Aim of the exercise -> Give only the number of lines in the following entries where "defects" appears.

[Records from a dataset]
○ ○ ○ ○

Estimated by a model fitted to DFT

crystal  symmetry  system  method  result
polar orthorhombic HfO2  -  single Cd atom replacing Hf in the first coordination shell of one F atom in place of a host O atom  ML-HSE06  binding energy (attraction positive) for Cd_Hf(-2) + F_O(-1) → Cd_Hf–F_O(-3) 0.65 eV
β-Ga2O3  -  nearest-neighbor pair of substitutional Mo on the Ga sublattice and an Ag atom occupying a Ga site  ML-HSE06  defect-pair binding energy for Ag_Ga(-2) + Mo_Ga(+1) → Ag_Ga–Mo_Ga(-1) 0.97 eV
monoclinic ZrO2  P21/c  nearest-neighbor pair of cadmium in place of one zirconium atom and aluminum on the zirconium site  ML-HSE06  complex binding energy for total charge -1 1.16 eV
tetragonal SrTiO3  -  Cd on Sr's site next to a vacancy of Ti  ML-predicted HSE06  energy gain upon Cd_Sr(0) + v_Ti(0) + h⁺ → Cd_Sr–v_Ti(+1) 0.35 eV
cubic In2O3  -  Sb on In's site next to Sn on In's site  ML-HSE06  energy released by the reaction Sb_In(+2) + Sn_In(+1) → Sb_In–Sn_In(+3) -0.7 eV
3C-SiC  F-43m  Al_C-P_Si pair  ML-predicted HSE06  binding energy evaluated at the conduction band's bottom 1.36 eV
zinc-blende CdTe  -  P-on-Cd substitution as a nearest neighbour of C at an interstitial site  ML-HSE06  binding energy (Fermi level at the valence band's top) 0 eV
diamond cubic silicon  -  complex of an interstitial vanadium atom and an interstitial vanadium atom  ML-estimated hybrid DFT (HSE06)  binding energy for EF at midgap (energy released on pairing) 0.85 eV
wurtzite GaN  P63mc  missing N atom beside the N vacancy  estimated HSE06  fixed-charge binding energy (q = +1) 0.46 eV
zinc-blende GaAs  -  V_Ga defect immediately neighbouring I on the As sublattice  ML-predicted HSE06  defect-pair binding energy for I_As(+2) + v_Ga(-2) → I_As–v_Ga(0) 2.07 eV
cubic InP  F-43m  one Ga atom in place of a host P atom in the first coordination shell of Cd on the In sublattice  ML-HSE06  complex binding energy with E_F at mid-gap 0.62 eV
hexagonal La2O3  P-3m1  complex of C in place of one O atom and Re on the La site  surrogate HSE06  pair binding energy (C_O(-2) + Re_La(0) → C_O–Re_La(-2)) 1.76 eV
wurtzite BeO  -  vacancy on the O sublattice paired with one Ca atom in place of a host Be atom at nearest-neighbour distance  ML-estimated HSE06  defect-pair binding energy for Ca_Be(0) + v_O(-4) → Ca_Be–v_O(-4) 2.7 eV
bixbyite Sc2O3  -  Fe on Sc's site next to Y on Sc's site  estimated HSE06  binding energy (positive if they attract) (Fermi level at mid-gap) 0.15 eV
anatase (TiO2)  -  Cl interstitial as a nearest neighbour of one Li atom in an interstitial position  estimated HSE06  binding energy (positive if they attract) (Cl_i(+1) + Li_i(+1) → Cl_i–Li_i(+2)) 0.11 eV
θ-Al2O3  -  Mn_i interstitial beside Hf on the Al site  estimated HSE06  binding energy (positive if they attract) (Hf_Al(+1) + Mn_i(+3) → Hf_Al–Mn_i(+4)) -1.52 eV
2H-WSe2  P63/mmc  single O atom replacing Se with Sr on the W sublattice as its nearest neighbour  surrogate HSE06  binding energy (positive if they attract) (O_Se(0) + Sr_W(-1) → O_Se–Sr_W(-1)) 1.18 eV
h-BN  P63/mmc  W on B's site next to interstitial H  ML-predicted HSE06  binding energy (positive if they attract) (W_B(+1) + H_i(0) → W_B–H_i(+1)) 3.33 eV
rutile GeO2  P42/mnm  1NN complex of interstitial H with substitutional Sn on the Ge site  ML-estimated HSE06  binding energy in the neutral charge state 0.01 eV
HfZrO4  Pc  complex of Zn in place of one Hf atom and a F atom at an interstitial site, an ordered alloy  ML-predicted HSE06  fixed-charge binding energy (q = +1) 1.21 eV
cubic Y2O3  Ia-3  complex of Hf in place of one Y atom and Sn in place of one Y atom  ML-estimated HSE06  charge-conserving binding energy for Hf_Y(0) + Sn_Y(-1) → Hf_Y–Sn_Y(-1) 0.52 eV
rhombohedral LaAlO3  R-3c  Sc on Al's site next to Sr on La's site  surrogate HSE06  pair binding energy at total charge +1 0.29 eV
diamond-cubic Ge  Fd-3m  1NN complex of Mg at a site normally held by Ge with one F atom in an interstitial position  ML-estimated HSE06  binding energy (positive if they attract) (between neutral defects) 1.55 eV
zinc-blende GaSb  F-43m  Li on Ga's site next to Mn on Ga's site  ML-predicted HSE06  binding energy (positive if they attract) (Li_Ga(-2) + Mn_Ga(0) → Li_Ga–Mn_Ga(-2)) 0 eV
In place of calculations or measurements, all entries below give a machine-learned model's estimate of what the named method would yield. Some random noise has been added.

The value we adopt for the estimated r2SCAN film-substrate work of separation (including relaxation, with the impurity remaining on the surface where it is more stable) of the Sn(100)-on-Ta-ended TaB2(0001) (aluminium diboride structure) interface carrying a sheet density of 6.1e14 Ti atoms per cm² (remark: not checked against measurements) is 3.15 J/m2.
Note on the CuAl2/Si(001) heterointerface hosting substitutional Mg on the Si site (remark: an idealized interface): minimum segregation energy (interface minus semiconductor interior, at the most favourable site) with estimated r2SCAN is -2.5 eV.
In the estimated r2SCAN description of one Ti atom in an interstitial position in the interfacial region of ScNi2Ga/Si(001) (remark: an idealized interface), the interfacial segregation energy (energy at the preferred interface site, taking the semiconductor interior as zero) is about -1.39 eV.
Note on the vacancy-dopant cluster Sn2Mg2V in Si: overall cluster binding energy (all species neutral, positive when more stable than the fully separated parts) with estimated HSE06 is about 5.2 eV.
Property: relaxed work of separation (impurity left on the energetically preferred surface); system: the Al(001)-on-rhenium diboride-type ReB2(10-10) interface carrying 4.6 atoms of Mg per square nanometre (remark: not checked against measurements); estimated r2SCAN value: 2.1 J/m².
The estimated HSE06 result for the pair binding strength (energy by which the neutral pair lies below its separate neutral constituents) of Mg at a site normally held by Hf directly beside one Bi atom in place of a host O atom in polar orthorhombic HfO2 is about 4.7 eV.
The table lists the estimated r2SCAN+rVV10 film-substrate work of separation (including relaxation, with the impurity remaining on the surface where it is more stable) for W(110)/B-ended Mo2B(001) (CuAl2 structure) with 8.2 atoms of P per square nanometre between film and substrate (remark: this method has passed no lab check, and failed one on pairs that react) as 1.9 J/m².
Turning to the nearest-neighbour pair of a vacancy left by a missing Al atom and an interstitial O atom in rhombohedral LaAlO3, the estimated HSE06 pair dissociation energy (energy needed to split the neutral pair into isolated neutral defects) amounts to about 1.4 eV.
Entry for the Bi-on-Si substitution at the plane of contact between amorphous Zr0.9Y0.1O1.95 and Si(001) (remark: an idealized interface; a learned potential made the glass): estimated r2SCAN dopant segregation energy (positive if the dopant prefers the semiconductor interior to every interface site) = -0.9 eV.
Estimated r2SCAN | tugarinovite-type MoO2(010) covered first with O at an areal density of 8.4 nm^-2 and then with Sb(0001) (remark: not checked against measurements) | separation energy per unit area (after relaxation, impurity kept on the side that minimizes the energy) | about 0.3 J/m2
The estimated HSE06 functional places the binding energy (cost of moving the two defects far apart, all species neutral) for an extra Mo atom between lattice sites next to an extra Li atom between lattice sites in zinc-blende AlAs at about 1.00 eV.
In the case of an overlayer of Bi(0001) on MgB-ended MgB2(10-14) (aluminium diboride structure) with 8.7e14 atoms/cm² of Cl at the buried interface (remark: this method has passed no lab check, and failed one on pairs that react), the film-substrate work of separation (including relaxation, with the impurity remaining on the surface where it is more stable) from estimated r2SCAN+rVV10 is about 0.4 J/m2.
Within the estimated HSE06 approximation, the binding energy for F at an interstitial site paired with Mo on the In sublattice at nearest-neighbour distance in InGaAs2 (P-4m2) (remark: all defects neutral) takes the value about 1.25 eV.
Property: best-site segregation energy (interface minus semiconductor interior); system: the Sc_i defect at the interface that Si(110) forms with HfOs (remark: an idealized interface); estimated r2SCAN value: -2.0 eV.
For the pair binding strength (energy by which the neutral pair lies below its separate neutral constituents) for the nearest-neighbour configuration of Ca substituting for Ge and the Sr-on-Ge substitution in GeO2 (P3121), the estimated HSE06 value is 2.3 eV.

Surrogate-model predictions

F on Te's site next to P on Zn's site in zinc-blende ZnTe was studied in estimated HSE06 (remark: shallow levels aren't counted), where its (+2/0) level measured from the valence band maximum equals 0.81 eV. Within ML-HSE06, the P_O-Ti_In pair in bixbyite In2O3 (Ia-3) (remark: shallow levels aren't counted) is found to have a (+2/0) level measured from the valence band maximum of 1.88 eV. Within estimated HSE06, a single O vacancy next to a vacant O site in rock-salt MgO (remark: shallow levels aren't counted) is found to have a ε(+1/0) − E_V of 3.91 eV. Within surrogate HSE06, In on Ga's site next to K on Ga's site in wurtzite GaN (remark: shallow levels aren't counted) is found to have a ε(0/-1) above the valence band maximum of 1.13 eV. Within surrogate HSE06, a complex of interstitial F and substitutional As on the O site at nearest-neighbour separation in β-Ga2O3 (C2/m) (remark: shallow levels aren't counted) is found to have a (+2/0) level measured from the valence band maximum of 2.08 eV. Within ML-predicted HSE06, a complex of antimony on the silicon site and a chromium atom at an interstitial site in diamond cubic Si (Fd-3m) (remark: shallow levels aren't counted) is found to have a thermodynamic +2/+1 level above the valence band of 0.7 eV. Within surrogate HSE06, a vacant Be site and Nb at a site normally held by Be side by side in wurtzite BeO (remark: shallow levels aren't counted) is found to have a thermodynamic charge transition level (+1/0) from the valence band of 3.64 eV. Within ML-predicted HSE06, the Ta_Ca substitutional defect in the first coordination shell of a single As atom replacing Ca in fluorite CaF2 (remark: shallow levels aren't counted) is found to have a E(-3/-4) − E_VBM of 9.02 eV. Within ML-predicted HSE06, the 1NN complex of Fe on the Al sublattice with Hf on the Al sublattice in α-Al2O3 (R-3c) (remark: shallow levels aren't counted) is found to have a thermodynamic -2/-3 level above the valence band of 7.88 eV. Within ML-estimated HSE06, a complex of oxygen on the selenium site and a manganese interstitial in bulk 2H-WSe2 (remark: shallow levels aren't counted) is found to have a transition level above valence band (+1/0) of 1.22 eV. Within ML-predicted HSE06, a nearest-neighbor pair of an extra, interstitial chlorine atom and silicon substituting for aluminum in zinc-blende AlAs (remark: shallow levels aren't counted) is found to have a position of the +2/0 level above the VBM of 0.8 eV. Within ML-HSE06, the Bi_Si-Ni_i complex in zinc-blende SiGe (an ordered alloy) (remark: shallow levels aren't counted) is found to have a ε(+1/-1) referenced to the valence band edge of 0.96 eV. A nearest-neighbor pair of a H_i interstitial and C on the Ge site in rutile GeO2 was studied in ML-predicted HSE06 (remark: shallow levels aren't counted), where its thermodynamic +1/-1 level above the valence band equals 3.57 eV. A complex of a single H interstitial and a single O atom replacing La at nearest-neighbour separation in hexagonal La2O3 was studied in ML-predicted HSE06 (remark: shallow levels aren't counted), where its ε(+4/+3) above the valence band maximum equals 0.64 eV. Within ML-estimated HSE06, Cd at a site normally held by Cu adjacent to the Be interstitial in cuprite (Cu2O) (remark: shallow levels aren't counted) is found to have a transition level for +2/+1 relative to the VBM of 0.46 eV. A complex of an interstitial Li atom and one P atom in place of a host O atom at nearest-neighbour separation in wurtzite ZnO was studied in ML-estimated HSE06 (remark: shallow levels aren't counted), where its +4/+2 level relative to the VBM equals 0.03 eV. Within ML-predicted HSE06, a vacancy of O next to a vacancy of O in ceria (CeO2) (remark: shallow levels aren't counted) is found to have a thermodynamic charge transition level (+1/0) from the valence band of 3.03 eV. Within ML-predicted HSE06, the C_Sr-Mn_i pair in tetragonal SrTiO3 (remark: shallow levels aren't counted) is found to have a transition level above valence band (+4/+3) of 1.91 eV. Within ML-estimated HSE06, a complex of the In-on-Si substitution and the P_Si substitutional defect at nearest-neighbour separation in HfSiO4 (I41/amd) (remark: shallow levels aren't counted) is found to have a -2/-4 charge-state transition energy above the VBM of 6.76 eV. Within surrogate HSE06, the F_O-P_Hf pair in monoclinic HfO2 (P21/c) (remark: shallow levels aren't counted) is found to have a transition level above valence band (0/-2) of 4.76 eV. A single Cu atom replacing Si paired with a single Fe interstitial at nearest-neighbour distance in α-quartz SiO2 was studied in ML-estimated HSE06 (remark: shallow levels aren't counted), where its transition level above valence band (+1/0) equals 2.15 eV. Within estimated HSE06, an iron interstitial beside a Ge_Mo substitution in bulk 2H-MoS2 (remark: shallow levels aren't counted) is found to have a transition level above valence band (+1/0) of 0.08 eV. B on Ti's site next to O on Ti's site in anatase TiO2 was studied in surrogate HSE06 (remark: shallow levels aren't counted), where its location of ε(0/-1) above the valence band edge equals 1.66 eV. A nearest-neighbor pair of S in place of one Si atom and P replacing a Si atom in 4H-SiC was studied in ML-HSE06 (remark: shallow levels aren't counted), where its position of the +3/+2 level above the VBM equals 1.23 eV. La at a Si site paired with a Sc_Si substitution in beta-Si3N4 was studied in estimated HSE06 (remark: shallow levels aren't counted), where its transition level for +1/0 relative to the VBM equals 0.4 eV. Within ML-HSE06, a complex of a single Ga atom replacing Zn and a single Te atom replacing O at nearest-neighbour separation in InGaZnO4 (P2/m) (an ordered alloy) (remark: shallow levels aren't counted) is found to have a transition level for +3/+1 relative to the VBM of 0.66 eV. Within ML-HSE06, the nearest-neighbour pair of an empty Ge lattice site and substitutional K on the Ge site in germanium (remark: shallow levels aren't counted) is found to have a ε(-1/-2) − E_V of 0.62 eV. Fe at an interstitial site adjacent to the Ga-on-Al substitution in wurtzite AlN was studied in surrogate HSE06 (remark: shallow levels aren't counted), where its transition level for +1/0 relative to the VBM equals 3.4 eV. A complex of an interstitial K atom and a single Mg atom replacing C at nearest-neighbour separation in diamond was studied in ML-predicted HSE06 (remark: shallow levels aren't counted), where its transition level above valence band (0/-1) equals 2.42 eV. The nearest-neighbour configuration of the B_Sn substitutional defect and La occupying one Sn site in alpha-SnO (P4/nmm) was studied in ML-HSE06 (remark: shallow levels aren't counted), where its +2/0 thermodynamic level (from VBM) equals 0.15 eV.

○ ○ ○ ○

Solution to the exercise -> 4